▶ **Your assignment**: From the entries below, transcribe exactly the lines between the line holding "Mg2Cu2P2H12S15 is 16.38 290 -0.47" and the line holding "Na2BaN12 is 14.96 290 0.05", inclusive; skip all other lines.

Stored data entries:

* Rb6PdTa4F28 (P-1, no. 2): ML-DFT-HSE06 predicted band gap 4.36 eV
* SiNH4Br (Pbca, no. 61): ML-HSEsol predicted band gap 5.35 eV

Estimates, from a fitted model

# ML-estimated mean atomic volume [Å³]; ML-estimated Debye temperature [K]; ML-estimated formation enthalpy [eV/at.]
Tm2Sn5Hg5Pd2Pb is 22.9 170 -0.43
Mg2Cu2P2H12S15 is 16.38 290 -0.47
La5V3Cr6Br7 is 23.3 230 -0.96
Zn3Y4S6F6 (I-43m) is 17.43 350 -2.72
BaHo2Mg0.05Zn0.95O5 is 13.76 390 -3.29
Rb3Cd3InP4 is 27.8 210 -0.43
Re3C6Te6F11 (Pnma) is 21.0 140 -0.90
CsInMgTe3 is 38.8 130 -0.91
InH2B6S4I4N2 is 23.2 170 -0.46
AlC3NSeSBr5 is 26.2 140 -0.28
InH3Cl2O8 is 12.47 260 -0.58
ordered K0.5Li0.5F is 13.68 430 -3.07
Ca2Cu7P6O24 is 11.35 500 -2.11
Na2BaN12 is 14.96 290 0.05
BaYb2PtO5 is 13.66 320 -2.85
Zn2C5H19V3N2O13 is 9.01 390 -1.09
EuFe(GeO3)2 is 12.73 400 -2.24
Ca5As3 is 26.7 310 -1.24
Ag5CoCuO2 is 14.32 210 -0.33
TmPd4Al is 16.24 290 -0.89
CsH5OF3 is 12.54 210 -1.65
CaPd7Au3 is 16.23 240 -0.28
BaTb2Se4 (Pnma) is 28.6 220 -2.23
Ba3MgGeN4 is 18.59 280 -0.81
KPrSiSe4 is 28.6 190 -1.45
Yb3Ge3O10F (P21/c) is 12.31 440 -2.92
Rb0.1K1.9NaH6N3 is 12.74 340 -0.34
SrCuGa3 (Cmcm) is 19.93 300 -0.41
Ca4MgRuO7 is 12.21 510 -2.79
GdYSe is 26.6 230 -1.43
C8H7ClO2Ru is 11.76 260 -0.19
SrAl4Rh2 is 17.81 380 -0.76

A fitted model's guesses for real and hypothetical materials (not first-principles results).

At the ML-HSE06 hybrid DFT level, Cl_S in Sr2P2S6 (P21/c) (remark: further charges may be stable) shows a transition level above valence band (+1/0) of 2.15 eV.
Output of a DFT surrogate for materials that may not exist (not simulated directly).

When Ti and Ba on each other's sites in Ba4TiO6 [R-3c] (charge: 0) is calculated with ML-DFT-r2SCAN, the swap energy ΔE_swap for two nearby atoms is 3.47 eV. We ran ML-DFT-r2SCAN on a pair of Nb_Zn and Zn_Nb antisite defects in Nb4ZnFe3 [Pbca] (charge: 0) and found that its swap energy ΔE_swap for two nearby atoms is 0.59 eV. When Sr and Hf on each other's sites in Sr6HfO8 [Fm-3m] (charge: 0) is calculated with ML-DFT-r2SCAN, the swap energy ΔE_swap for two nearby atoms is 2.59 eV. We ran ML-r²SCAN+rVV10 on a pair of Be_S and S_Be antisite defects in BeS [Cmcm] (charge: 0) and found that its swap energy ΔE_swap for two nearby atoms is 8.38 eV.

# Surrogate-model predictions (not first-principles results)

When cobalt dissolved at low concentration in Ag is calculated with ML-DFT (r2SCAN), the heat of solution from its element is 1.19 eV. We ran ML-DFT (r2SCAN) on arsenic dissolved at low concentration in Pt in P6₃/mmc and found that its heat of solution from its element is 0.02 eV. We ran ML-DFT (r2SCAN) on magnesium dissolved at low concentration in Pd in I4₁/amd and found that its heat of solution from its element is -2.17 eV. We ran ML-DFT (r2SCAN) on oxygen dissolved at low concentration in Nb and found that its heat of solution from its element is -2.83 eV.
Neural-network predictions for possibly hypothetical materials (not first-principles results):

Calculations on orthorhombic CrB (010) on a hexagonal BN (0001) substrate with ML-r²SCAN+rVV10 with HSE06 band edges (remark: this method failed a lab check) yield an electron injection barrier of 2.13 eV.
Approximate values from a learned model:

When the nickel disilicide (111)/monolayer titanium trisulfide contact is calculated with ML-r²SCAN+rVV10 with HSE06 band edges (remark: this method failed a lab check), the electron barrier height is 0.21 eV. When lead(111) on Sr-terminated strontium zirconate (101) is calculated with ML-r²SCAN+rVV10 with HSE06 band edges, the electron barrier height is 2.16 eV. When a-Ta₂₁.₃Mg₉.₃Al₂.₇O₆₆.₇ is calculated with ML-r²SCAN+rVV10 (remark: a learned potential made the glass), the formation energy relative to the pure elements is -3.05 eV/atom. When titanium(0001) on layered boron nitride-structured boron nitride (0001) is calculated with ML-r²SCAN+rVV10 with HSE06 band edges, the electron barrier height is 2.60 eV.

orthorhombic CrPaO4 [Pbcn, orthorhombic], (111)-oriented surface / ML-r²SCAN / ionization potential (IP): 5.33 eV
tetragonal Ca4ZrAs2N2O8 [I4/mmm, tetragonal] / ML-r²SCAN+rVV10 / m_e*: 0.52 m_0
film of Fd-3m NdMg2(111) on P-3m1 SnS2(0001) / ML-r²SCAN+rVV10 (remark: this method failed a lab check) / work per unit area to separate the interface into two free surfaces: 3.78 J/m²
Yb2Ga12Ni9Pd3Au8 [Amm2] / ML-r²SCAN / bulk modulus: 137 GPa
orthorhombic La2Zn5Ge3 [Ibam, orthorhombic], (130)-oriented surface / ML-RPBE / RPBE adsorption energy of Cl: -1.74 eV
film of P4/nmm BaHBr(001) on P-3m1 La2O3(0001) / ML-r²SCAN+rVV10 (remark: this method failed a lab check) / work per unit area to separate the interface into two free surfaces: 0.42 J/m²
rhombohedral YbCr3 [R-3m, rhombohedral], (02-21)-oriented surface / ML-r²SCAN+rVV10 / surface formation energy: 1.69 J/m²
orthorhombic CaSc2S4 [Pnma, orthorhombic] / ML-r²SCAN / low-frequency dielectric constant: 18.2
Hf0.39Lu0.28Ta0.2La0.13O1.895 glass / ML-r²SCAN+rVV10 (remark: a learned potential made the glass) / mass density: 8.72 g cm⁻³
hexagonal SrAl4O7 [P63/m, hexagonal] / ML-r²SCAN / G-modulus: 93 GPa
Si0.62Zr0.27K0.11O1.835 glass / ML-r²SCAN+rVV10 (remark: a learned potential made the glass) / Young modulus: 63 GPa
Al2Zn3Tc4Pd5Rh2 [P4/mmm] / ML-r²SCAN / G-modulus: 80 GPa
Cu2FeGaO4 [P-3m1] / ML-r²SCAN (remark: without LO-TO splitting) / top zone-centre optical mode: 735 cm^-1
Ag10Ge3S11 [P-1] / ML-r²SCAN / G-modulus: 13.0 GPa
rhombohedral MgMn2F6 [R-3, rhombohedral], (10-14)-oriented surface, from the bulk band edges / ML-HSE / ionization potential (IP): 7.77 eV
junction between SrZr0.25Sn0.75O3 and SrZrO3 (substrate: SrZr0.5Sn0.5O3(001)) / an ML model of a dielectric-dependent hybrid with spin–orbit coupling (remark: this method failed a lab check) / valence band offset of the first layer with respect to the second layer: -0.10 eV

# Neural-network predictions for real and hypothetical materials (not first-principles results)

ML-r2SCAN+U run on BaGe8C16 (space group P-1) finished: electron effective mass = 0.45 electron masses
ML-r2SCAN run on CaAlF5 (space group P-1) finished: electron effective mass = 0.59 electron masses
ML-r2SCAN run on NaCrCO6 (space group P312) finished: electron effective mass = 8.2 electron masses
ML-r2SCAN run on CsCr2GaP2O13 (space group P-1) finished: electron effective mass = 15.7 electron masses
ML-r2SCAN run on NaLiWO4 (space group P4_122) finished: electron effective mass = 6.1 electron masses
ML-r2SCAN+rVV10 run on Cs2K2TlCd2InCl12 (space group C2) finished: electron effective mass = 1.06 electron masses
ML-HSE06 run on PdF3 (space group P321) finished: electron effective mass = 1.37 electron masses
ML-r2SCAN+rVV10 run on Li2Mg3Br8 (space group P4/mmm) finished: electron effective mass = 0.35 electron masses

▶ **Response**:
Mg2Cu2P2H12S15 is 16.38 290 -0.47
La5V3Cr6Br7 is 23.3 230 -0.96
Zn3Y4S6F6 (I-43m) is 17.43 350 -2.72
BaHo2Mg0.05Zn0.95O5 is 13.76 390 -3.29
Rb3Cd3InP4 is 27.8 210 -0.43
Re3C6Te6F11 (Pnma) is 21.0 140 -0.90
CsInMgTe3 is 38.8 130 -0.91
InH2B6S4I4N2 is 23.2 170 -0.46
AlC3NSeSBr5 is 26.2 140 -0.28
InH3Cl2O8 is 12.47 260 -0.58
ordered K0.5Li0.5F is 13.68 430 -3.07
Ca2Cu7P6O24 is 11.35 500 -2.11
Na2BaN12 is 14.96 290 0.05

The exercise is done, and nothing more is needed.